**What is required**
The output is the lines below from the one with "Te2P2S3 (P-1, no." through the one with "GeOS (001) (P21/c, no.", both included, printed exactly and with no other line.

**Saved entries**
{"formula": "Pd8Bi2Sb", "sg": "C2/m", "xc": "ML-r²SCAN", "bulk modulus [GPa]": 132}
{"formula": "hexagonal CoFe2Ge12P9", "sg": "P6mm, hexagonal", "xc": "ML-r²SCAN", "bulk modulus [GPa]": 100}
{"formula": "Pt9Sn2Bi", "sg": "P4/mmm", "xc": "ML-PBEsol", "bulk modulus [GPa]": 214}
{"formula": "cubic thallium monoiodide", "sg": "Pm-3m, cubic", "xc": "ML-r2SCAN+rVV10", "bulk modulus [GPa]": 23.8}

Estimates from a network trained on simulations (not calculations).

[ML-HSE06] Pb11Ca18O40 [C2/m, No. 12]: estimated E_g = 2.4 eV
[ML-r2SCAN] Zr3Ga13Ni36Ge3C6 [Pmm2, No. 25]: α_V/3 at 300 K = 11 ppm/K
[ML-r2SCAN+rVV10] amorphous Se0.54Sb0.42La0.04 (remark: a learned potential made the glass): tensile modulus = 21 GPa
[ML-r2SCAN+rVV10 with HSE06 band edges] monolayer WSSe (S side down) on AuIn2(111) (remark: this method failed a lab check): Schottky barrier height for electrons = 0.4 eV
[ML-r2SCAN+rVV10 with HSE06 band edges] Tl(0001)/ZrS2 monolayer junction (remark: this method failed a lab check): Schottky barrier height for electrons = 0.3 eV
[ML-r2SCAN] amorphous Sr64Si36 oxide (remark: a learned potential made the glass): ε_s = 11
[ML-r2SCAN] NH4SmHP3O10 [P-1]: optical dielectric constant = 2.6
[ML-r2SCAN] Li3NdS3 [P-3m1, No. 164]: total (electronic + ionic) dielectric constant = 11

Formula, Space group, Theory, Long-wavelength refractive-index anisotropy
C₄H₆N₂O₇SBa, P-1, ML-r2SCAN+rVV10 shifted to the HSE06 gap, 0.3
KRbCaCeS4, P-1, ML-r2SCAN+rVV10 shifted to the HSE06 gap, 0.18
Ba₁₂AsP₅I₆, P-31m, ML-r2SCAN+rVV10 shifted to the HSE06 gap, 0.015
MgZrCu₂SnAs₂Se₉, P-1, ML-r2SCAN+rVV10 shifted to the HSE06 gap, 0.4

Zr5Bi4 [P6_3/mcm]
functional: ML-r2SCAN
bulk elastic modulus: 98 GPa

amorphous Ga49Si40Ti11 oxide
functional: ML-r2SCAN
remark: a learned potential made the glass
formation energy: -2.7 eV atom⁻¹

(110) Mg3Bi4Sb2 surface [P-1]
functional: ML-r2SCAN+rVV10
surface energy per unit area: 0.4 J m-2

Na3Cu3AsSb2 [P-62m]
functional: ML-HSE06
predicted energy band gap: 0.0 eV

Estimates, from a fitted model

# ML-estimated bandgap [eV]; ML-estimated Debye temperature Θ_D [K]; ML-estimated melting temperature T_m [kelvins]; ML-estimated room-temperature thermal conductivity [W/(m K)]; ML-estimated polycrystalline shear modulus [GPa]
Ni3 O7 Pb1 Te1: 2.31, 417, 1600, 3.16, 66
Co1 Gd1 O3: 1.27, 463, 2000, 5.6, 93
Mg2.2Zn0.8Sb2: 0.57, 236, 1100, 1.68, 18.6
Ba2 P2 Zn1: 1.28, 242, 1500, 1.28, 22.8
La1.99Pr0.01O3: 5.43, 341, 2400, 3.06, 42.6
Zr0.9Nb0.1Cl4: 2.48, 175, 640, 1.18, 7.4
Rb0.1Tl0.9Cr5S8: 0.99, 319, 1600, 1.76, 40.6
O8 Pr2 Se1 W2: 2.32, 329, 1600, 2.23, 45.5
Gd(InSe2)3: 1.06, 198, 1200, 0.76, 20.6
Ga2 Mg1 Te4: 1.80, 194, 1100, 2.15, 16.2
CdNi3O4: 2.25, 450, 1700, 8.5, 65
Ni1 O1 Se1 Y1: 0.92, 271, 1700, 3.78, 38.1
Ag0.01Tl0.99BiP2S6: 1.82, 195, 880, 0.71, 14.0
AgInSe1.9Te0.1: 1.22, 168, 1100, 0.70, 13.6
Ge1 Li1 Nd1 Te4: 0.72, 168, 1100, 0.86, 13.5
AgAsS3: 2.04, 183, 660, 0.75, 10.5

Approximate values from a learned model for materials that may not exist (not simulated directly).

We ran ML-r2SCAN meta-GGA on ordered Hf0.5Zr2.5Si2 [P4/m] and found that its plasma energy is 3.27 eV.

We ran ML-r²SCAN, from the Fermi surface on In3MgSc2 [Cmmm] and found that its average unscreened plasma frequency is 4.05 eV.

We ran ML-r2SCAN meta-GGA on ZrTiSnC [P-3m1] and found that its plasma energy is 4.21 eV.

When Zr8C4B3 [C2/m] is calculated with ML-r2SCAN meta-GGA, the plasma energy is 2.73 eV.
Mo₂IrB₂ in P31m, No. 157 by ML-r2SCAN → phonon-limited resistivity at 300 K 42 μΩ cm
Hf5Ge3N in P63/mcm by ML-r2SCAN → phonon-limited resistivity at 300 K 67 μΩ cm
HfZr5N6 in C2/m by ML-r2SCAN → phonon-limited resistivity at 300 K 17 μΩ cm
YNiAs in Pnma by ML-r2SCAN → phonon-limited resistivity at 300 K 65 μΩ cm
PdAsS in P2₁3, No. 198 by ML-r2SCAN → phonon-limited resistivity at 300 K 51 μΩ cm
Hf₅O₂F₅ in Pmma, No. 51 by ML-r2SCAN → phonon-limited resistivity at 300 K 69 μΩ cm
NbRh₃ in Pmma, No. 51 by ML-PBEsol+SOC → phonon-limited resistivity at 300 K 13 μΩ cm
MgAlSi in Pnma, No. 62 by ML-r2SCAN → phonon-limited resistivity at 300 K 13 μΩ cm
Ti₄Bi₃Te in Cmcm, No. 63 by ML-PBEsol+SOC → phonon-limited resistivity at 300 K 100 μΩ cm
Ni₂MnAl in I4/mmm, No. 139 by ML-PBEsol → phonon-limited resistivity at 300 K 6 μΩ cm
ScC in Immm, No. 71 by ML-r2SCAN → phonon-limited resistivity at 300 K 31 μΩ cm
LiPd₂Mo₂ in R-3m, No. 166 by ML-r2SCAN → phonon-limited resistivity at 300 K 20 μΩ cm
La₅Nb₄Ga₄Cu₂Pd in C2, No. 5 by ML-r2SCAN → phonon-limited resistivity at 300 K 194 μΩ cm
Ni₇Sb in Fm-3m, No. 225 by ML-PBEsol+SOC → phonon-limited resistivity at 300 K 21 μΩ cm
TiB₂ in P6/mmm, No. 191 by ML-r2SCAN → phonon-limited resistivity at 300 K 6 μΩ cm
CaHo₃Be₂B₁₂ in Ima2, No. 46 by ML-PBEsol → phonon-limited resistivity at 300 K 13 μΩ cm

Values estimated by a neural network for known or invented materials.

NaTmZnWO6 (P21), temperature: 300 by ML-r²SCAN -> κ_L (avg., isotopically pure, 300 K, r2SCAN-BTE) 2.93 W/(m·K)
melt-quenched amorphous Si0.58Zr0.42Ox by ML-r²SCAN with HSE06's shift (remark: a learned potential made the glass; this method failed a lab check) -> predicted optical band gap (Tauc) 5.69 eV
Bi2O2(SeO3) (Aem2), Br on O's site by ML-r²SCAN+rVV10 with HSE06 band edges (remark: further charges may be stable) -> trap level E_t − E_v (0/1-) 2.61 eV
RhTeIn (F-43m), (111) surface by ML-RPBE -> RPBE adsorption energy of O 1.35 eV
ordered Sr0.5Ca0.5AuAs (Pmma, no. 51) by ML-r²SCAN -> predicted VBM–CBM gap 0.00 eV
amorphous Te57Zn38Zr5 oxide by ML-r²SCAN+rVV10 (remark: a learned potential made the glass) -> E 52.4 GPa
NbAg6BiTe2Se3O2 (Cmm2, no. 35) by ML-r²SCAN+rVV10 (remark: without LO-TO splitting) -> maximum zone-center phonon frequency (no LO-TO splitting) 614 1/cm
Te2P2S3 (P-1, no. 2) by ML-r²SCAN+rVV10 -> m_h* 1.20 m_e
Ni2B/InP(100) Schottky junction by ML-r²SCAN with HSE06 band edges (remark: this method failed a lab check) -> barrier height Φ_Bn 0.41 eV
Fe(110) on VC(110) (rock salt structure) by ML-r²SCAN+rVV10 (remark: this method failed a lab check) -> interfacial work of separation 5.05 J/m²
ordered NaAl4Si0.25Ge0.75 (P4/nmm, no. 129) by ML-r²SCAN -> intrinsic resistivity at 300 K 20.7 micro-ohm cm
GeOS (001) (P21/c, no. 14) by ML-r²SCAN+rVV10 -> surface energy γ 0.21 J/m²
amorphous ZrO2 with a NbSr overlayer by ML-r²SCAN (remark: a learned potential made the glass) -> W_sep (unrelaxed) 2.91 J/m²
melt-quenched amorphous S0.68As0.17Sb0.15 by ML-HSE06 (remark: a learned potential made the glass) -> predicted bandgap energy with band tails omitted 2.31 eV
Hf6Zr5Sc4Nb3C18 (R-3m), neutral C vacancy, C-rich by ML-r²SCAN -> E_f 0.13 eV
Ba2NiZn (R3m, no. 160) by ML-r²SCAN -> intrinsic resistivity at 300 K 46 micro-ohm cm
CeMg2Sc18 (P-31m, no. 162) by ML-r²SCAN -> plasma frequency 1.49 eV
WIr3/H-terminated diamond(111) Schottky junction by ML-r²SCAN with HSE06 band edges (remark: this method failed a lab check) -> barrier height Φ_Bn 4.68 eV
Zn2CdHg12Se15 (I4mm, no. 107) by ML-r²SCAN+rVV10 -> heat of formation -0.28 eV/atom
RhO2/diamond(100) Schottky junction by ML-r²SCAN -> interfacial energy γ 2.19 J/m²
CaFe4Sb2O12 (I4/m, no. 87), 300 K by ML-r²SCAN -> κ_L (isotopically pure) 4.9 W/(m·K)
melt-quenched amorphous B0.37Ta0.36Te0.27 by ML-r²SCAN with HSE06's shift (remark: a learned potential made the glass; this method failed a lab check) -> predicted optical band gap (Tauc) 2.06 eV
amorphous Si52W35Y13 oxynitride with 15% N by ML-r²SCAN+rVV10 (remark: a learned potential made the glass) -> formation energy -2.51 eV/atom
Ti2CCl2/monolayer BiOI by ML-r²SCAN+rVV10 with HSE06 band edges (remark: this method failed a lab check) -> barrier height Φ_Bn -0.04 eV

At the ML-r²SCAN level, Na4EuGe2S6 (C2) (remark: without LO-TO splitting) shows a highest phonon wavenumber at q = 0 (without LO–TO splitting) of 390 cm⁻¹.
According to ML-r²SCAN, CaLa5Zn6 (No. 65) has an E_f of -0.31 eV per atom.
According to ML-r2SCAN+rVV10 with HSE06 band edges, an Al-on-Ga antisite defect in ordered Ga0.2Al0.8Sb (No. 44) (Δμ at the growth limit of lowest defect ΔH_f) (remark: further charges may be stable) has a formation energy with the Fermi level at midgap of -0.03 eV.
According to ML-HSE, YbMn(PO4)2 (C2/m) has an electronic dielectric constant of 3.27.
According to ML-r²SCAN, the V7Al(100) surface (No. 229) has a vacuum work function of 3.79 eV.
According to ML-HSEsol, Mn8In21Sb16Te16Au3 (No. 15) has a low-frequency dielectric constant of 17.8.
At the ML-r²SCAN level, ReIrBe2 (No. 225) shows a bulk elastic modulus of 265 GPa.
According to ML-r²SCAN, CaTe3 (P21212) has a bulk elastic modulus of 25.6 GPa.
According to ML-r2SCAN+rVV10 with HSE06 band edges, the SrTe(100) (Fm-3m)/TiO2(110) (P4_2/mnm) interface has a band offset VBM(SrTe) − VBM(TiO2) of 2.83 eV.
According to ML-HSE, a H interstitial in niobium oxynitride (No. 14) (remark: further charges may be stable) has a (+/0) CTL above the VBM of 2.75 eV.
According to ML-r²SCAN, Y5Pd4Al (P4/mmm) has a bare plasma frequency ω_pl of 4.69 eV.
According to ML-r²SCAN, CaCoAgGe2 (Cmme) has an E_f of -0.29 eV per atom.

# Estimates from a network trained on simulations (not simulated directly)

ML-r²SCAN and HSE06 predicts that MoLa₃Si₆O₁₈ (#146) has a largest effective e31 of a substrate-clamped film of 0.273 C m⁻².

**Response below**
Te2P2S3 (P-1, no. 2) by ML-r²SCAN+rVV10 -> m_h* 1.20 m_e
Ni2B/InP(100) Schottky junction by ML-r²SCAN with HSE06 band edges (remark: this method failed a lab check) -> barrier height Φ_Bn 0.41 eV
Fe(110) on VC(110) (rock salt structure) by ML-r²SCAN+rVV10 (remark: this method failed a lab check) -> interfacial work of separation 5.05 J/m²
ordered NaAl4Si0.25Ge0.75 (P4/nmm, no. 129) by ML-r²SCAN -> intrinsic resistivity at 300 K 20.7 micro-ohm cm
GeOS (001) (P21/c, no. 14) by ML-r²SCAN+rVV10 -> surface energy γ 0.21 J/m²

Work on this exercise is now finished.